Task directions:
Print nothing but the lines below starting at the line that holds "Relaxed structures from a DFT study of Co(CO)3(NO)" and ending at the line that holds "H 1.73 0.184 5.474", including both, each exactly as written.

====

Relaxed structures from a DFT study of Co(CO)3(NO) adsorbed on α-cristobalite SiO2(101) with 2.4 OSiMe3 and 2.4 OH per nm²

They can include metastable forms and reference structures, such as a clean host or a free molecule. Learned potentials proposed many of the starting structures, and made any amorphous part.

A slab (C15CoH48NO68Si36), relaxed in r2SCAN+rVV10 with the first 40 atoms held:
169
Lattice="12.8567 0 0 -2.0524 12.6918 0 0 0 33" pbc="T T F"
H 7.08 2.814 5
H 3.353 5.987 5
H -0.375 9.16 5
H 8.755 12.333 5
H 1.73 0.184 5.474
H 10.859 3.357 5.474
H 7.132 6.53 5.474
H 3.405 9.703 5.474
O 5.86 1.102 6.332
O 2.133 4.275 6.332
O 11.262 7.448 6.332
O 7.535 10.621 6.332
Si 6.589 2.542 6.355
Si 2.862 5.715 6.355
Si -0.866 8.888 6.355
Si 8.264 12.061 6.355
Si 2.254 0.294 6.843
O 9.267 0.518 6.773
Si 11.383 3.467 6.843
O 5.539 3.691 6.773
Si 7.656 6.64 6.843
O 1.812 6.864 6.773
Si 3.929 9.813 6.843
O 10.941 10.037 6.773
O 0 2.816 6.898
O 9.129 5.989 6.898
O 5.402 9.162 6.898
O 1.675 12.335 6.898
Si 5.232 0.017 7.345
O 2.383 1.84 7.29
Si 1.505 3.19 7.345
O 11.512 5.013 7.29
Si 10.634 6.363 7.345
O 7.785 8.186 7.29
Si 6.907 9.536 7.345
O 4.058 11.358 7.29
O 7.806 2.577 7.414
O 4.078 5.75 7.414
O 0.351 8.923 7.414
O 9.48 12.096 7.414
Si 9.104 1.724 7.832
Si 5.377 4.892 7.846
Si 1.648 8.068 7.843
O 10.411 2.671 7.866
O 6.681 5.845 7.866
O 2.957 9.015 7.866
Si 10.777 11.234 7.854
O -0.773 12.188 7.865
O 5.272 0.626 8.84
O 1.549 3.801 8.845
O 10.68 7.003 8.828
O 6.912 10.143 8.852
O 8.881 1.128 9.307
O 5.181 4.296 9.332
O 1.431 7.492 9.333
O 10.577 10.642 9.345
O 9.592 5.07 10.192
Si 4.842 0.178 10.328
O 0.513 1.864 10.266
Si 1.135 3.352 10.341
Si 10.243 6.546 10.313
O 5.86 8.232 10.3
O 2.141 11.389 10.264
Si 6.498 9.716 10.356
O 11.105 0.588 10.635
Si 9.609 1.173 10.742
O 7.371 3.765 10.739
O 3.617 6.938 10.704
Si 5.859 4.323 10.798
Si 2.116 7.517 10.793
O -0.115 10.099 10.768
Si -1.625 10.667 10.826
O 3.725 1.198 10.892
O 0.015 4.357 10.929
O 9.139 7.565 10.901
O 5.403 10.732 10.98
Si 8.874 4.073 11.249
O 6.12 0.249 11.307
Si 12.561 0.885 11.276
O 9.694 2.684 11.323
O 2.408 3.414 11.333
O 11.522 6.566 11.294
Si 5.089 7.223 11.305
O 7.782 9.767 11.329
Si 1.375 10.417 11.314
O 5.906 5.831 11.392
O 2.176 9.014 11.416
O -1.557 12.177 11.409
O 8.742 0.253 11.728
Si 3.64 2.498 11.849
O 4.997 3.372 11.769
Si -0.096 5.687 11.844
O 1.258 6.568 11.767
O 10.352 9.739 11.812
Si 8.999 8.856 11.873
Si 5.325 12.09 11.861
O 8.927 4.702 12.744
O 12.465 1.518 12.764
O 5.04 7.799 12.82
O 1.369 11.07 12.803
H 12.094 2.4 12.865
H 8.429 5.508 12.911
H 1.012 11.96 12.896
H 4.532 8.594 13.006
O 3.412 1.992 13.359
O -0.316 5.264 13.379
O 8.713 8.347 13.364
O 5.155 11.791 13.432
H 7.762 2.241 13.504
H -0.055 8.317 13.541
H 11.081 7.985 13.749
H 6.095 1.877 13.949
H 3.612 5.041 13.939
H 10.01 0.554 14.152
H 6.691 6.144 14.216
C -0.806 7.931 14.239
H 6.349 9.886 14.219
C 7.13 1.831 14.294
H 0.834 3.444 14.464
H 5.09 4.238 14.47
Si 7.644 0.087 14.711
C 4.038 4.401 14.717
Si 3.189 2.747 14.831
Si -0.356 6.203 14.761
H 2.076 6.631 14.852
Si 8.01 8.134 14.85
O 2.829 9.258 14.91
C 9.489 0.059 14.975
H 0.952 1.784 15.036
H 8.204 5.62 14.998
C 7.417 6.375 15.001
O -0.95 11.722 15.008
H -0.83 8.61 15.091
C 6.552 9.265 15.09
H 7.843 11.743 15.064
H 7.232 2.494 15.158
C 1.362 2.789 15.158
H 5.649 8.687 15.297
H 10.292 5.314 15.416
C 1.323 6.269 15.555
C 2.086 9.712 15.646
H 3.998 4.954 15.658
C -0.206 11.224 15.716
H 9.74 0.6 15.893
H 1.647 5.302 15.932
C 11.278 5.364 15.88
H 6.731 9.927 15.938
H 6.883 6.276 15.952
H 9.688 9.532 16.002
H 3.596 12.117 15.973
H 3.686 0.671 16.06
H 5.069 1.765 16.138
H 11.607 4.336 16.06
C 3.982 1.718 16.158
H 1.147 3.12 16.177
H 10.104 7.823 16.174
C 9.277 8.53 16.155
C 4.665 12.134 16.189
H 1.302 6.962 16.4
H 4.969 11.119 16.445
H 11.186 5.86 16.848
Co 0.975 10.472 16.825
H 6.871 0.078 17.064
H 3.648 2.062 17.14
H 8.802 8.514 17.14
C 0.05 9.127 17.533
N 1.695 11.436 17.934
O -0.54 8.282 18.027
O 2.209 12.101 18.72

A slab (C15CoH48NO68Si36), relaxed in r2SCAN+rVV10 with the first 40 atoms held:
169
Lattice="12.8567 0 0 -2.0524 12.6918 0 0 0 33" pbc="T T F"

====

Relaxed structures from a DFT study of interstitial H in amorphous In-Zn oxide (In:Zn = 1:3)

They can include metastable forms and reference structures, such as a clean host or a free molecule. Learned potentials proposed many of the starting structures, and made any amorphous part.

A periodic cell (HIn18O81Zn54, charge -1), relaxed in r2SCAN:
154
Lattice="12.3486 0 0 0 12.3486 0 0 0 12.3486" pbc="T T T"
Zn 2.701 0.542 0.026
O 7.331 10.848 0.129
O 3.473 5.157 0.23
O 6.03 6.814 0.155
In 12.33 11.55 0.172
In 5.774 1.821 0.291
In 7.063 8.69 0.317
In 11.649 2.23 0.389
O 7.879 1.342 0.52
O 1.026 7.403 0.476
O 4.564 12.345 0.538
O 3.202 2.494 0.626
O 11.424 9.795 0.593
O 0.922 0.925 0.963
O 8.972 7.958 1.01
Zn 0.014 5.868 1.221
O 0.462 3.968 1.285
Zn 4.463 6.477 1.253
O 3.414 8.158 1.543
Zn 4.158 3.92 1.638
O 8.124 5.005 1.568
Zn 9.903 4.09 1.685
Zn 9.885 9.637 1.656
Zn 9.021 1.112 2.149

====

Solution to this exercise:
Relaxed structures from a DFT study of Co(CO)3(NO) adsorbed on α-cristobalite SiO2(101) with 2.4 OSiMe3 and 2.4 OH per nm²

They can include metastable forms and reference structures, such as a clean host or a free molecule. Learned potentials proposed many of the starting structures, and made any amorphous part.

A slab (C15CoH48NO68Si36), relaxed in r2SCAN+rVV10 with the first 40 atoms held:
169
Lattice="12.8567 0 0 -2.0524 12.6918 0 0 0 33" pbc="T T F"
H 7.08 2.814 5
H 3.353 5.987 5
H -0.375 9.16 5
H 8.755 12.333 5
H 1.73 0.184 5.474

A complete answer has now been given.